## [Problem]
In full and without change, return each entry.

## [Collected data entries]
Q: What does G₀W₀@r2SCAN give for chalcopyrite cadmium germanium arsenide in I-42d, no. 122 (start: r²SCAN, carriers: holes)?
A: The minimum directional hole effective mass (G₀W₀) is 0.10 m₀, the hole mass m_h at the G_0W_0 level (max. over directions) is 0.35 m₀, the assured hole density-of-states effective mass (G0W0) is 0.21 m₀, the hole Fermi-surface complexity factor from one-shot GW is 1.1 and the assured hole complexity factor (G0W0) is 1.1.

Q: What does G₀W₀@r2SCAN give for silicon carbide (SiC) in Pnnm, no. 58 (start: r²SCAN, carriers: holes)?
A: The minimum directional hole effective mass (G₀W₀) is 0.81 m₀, the hole mass m_h at the G_0W_0 level (max. over directions) is 1.80 m₀, the assured hole density-of-states effective mass (G0W0) is 1.80 m₀, the hole Fermi-surface complexity factor from one-shot GW is 1.9 and the assured hole complexity factor (G0W0) is 1.9.

Q: What does G₀W₀@r2SCAN give for Cd1 In1 Sb1 Te1 in R3m, no. 160 (start: r²SCAN, carriers: holes)?
A: The minimum directional hole effective mass (G₀W₀) is 0.17 m₀, the hole mass m_h at the G_0W_0 level (max. over directions) is 0.87 m₀, the assured hole density-of-states effective mass (G0W0) is 0.27 m₀, the hole Fermi-surface complexity factor from one-shot GW is 1.2 and the assured hole complexity factor (G0W0) is 1.2.

Q: What does G₀W₀@r2SCAN give for Ge3 Hf1 O8 in C2/m, no. 12 (start: r²SCAN, carriers: holes)?
A: The minimum directional hole effective mass (G₀W₀) is 1.48 m₀, the hole mass m_h at the G_0W_0 level (max. over directions) is 2.19 m₀, the assured hole density-of-states effective mass (G0W0) is 1.77 m₀, the hole Fermi-surface complexity factor from one-shot GW is 1.0 and the assured hole complexity factor (G0W0) is 1.0.

Task: estimate the G₀W₀@r2SCAN result for Bi1 Mg2 S8 Sc3 in R-3m, no. 166 (start: r²SCAN, carriers: holes).
Answer: minimum directional hole effective mass (G₀W₀) 0.37 m₀, hole mass m_h at the G_0W_0 level (max. over directions) 3.02 m₀, assured hole density-of-states effective mass (G0W0) 3.42 m₀, hole Fermi-surface complexity factor from one-shot GW 10.3 and assured hole complexity factor (G0W0) 8.3

Task: estimate the G₀W₀@r2SCAN result for Bi1 Mg1 S8 Sc3 Zn1 in R3m, no. 160 (start: r²SCAN, carriers: holes).
Answer: minimum directional hole effective mass (G₀W₀) 0.43 m₀, hole mass m_h at the G_0W_0 level (max. over directions) 2.04 m₀, assured hole density-of-states effective mass (G0W0) 4.49 m₀, hole Fermi-surface complexity factor from one-shot GW 11.1 and assured hole complexity factor (G0W0) 11.1

Q: What does G₀W₀@r2SCAN give for α-PbO2-type germania (start: r²SCAN, carriers: holes)?
A: The minimum directional hole effective mass (G₀W₀) is 0.74 m₀, the hole mass m_h at the G_0W_0 level (max. over directions) is 11.97 m₀, the assured hole density-of-states effective mass (G0W0) is 2.97 m₀, the hole Fermi-surface complexity factor from one-shot GW is 3.0 and the assured hole complexity factor (G0W0) is 2.8.

Task: estimate the G₀W₀@HSE06 result for Hf1 O6 Ra2 Ti1 in Fm-3m, no. 225 (start: HSE06, carriers: holes).
Answer: minimum directional hole effective mass (G₀W₀) 1.37 m₀, hole mass m_h at the G_0W_0 level (max. over directions) 1.37 m₀, assured hole density-of-states effective mass (G0W0) 1.93 m₀, hole Fermi-surface complexity factor from one-shot GW 1.7 and assured hole complexity factor (G0W0) 1.7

## [Solution]
Q: What does G₀W₀@r2SCAN give for chalcopyrite cadmium germanium arsenide in I-42d, no. 122 (start: r²SCAN, carriers: holes)?
A: The minimum directional hole effective mass (G₀W₀) is 0.10 m₀, the hole mass m_h at the G_0W_0 level (max. over directions) is 0.35 m₀, the assured hole density-of-states effective mass (G0W0) is 0.21 m₀, the hole Fermi-surface complexity factor from one-shot GW is 1.1 and the assured hole complexity factor (G0W0) is 1.1.

Q: What does G₀W₀@r2SCAN give for silicon carbide (SiC) in Pnnm, no. 58 (start: r²SCAN, carriers: holes)?
A: The minimum directional hole effective mass (G₀W₀) is 0.81 m₀, the hole mass m_h at the G_0W_0 level (max. over directions) is 1.80 m₀, the assured hole density-of-states effective mass (G0W0) is 1.80 m₀, the hole Fermi-surface complexity factor from one-shot GW is 1.9 and the assured hole complexity factor (G0W0) is 1.9.

Q: What does G₀W₀@r2SCAN give for Cd1 In1 Sb1 Te1 in R3m, no. 160 (start: r²SCAN, carriers: holes)?
A: The minimum directional hole effective mass (G₀W₀) is 0.17 m₀, the hole mass m_h at the G_0W_0 level (max. over directions) is 0.87 m₀, the assured hole density-of-states effective mass (G0W0) is 0.27 m₀, the hole Fermi-surface complexity factor from one-shot GW is 1.2 and the assured hole complexity factor (G0W0) is 1.2.

Q: What does G₀W₀@r2SCAN give for Ge3 Hf1 O8 in C2/m, no. 12 (start: r²SCAN, carriers: holes)?
A: The minimum directional hole effective mass (G₀W₀) is 1.48 m₀, the hole mass m_h at the G_0W_0 level (max. over directions) is 2.19 m₀, the assured hole density-of-states effective mass (G0W0) is 1.77 m₀, the hole Fermi-surface complexity factor from one-shot GW is 1.0 and the assured hole complexity factor (G0W0) is 1.0.

Task: estimate the G₀W₀@r2SCAN result for Bi1 Mg2 S8 Sc3 in R-3m, no. 166 (start: r²SCAN, carriers: holes).
Answer: minimum directional hole effective mass (G₀W₀) 0.37 m₀, hole mass m_h at the G_0W_0 level (max. over directions) 3.02 m₀, assured hole density-of-states effective mass (G0W0) 3.42 m₀, hole Fermi-surface complexity factor from one-shot GW 10.3 and assured hole complexity factor (G0W0) 8.3

Task: estimate the G₀W₀@r2SCAN result for Bi1 Mg1 S8 Sc3 Zn1 in R3m, no. 160 (start: r²SCAN, carriers: holes).
Answer: minimum directional hole effective mass (G₀W₀) 0.43 m₀, hole mass m_h at the G_0W_0 level (max. over directions) 2.04 m₀, assured hole density-of-states effective mass (G0W0) 4.49 m₀, hole Fermi-surface complexity factor from one-shot GW 11.1 and assured hole complexity factor (G0W0) 11.1

Q: What does G₀W₀@r2SCAN give for α-PbO2-type germania (start: r²SCAN, carriers: holes)?
A: The minimum directional hole effective mass (G₀W₀) is 0.74 m₀, the hole mass m_h at the G_0W_0 level (max. over directions) is 11.97 m₀, the assured hole density-of-states effective mass (G0W0) is 2.97 m₀, the hole Fermi-surface complexity factor from one-shot GW is 3.0 and the assured hole complexity factor (G0W0) is 2.8.

Task: estimate the G₀W₀@HSE06 result for Hf1 O6 Ra2 Ti1 in Fm-3m, no. 225 (start: HSE06, carriers: holes).
Answer: minimum directional hole effective mass (G₀W₀) 1.37 m₀, hole mass m_h at the G_0W_0 level (max. over directions) 1.37 m₀, assured hole density-of-states effective mass (G0W0) 1.93 m₀, hole Fermi-surface complexity factor from one-shot GW 1.7 and assured hole complexity factor (G0W0) 1.7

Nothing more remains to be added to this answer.